> Task brief: One part of the entries below is wanted: the lines from the one containing "BaSrIn6 in #187" through the one containing "La3CeMg15Ir3 in #164". Write those out exactly and nothing else.

* * *

Be3Bi2P4 in P1 by ML-r2SCAN+rVV10 → states at the Fermi level 0.0487 per eV per atom
Ba2Pd3Si in #25 by ML-r²SCAN → states at the Fermi level 0.484 per eV per atom
W2Cu3Ga8 in #220 by ML-r²SCAN → states at the Fermi level 0.240 per eV per atom
V12Mg3Rh8 in #193 by ML-r²SCAN → states at the Fermi level 0.690 per eV per atom
Y2ZnFe8Ni8Ge2 in #12 by ML-r²SCAN → states at the Fermi level 0.619 per eV per atom
CaScTi2 in #148 by ML-r²SCAN → states at the Fermi level 0.80 per eV per atom
Ba3MgPt3 in #63 by ML-r²SCAN → states at the Fermi level 0.490 per eV per atom
Ni5PdPt4 in P4/mmm by ML-r²SCAN → states at the Fermi level 1.03 per eV per atom
Si4W3Re in #47 by ML-r²SCAN → states at the Fermi level 0.466 per eV per atom
Sr3Pd2Ag4 in #12 by ML-r²SCAN → states at the Fermi level 0.334 per eV per atom
Ca5Pt2 in C2/c by ML-r²SCAN → states at the Fermi level 0.515 per eV per atom
Ti8MoP2 in #12 by ML-r²SCAN → states at the Fermi level 0.77 per eV per atom
Ni19C12 in #5 by ML-r²SCAN → states at the Fermi level 0.470 per eV per atom
Ca3Zn2Bi3 in Cmcm by ML-r2SCAN+rVV10 → states at the Fermi level 0.245 per eV per atom
BaSrIn6 in #187 by ML-r²SCAN → states at the Fermi level 0.521 per eV per atom
La3VO2 in Fddd by ML-r²SCAN → states at the Fermi level 0.445 per eV per atom
Hf2Co2Al in #65 by ML-r²SCAN → states at the Fermi level 0.490 per eV per atom
Th10Ga3Bi3 in P-62m by ML-r²SCAN → states at the Fermi level 0.80 per eV per atom
La2YBiC in #123 by ML-r²SCAN → states at the Fermi level 0.712 per eV per atom
Mn3Fe8Si5 in #221 by ML-r²SCAN → states at the Fermi level 0.438 per eV per atom
Ti16Mn7FeMo8 in P6/mmm by ML-r²SCAN → states at the Fermi level 0.87 per eV per atom
La3CeMg15Ir3 in #164 by ML-r²SCAN → states at the Fermi level 0.608 per eV per atom
La2IrCrC in P4/mmm by ML-r²SCAN → states at the Fermi level 0.397 per eV per atom
La3OsCl3 in #214 by ML-r2SCAN+rVV10 → states at the Fermi level 0.417 per eV per atom
LaGa5Ni8Ir4 in #123 by ML-r²SCAN → states at the Fermi level 0.583 per eV per atom
La2Mg3Sc4Ga6Ag4 in I23 by ML-r²SCAN → states at the Fermi level 0.419 per eV per atom
YRh2Ga2B in #123 by ML-r²SCAN → states at the Fermi level 0.455 per eV per atom
ScTa2Ga in #123 by ML-r²SCAN → states at the Fermi level 0.72 per eV per atom
Ca2Mg4Cu3 in #64 by ML-r²SCAN → states at the Fermi level 0.441 per eV per atom
HfPdGa in #189 by ML-r²SCAN → states at the Fermi level 0.275 per eV per atom
TlNi3Se3 in #148 by ML-r²SCAN → states at the Fermi level 0.487 per eV per atom
Al7CuRu2W6 in #74 by ML-r²SCAN → states at the Fermi level 0.461 per eV per atom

# Approximate values from a learned model for real and hypothetical materials

Q: What does ML-HSE06 give for InSe₃ (P1)?
A: The estimated band gap is 1.5 eV.

Task: estimate the ML-r2SCAN result for the (112̄0) facet of NaAsS₂ (R3̄).
Answer: surface energy 0.2 J/m2

Task: estimate the ML-r2SCAN+rVV10 result for amorphous Zn28Sb11S28Nb33 (remark: a learned potential made the glass).
Answer: density 6.2 g/cm³

Task: estimate the ML-r2SCAN+rVV10 result for P3112 V6C5(0001) on I-42d ZnGeP2(110) (remark: this method failed a lab check).
Answer: work of separation 2.9 J/m²

Q: What does ML-HSE06 give for LuBiB₂O₆ (R3̄)?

* * *

> Written response:
BaSrIn6 in #187 by ML-r²SCAN → states at the Fermi level 0.521 per eV per atom
La3VO2 in Fddd by ML-r²SCAN → states at the Fermi level 0.445 per eV per atom
Hf2Co2Al in #65 by ML-r²SCAN → states at the Fermi level 0.490 per eV per atom
Th10Ga3Bi3 in P-62m by ML-r²SCAN → states at the Fermi level 0.80 per eV per atom
La2YBiC in #123 by ML-r²SCAN → states at the Fermi level 0.712 per eV per atom
Mn3Fe8Si5 in #221 by ML-r²SCAN → states at the Fermi level 0.438 per eV per atom
Ti16Mn7FeMo8 in P6/mmm by ML-r²SCAN → states at the Fermi level 0.87 per eV per atom
La3CeMg15Ir3 in #164 by ML-r²SCAN → states at the Fermi level 0.608 per eV per atom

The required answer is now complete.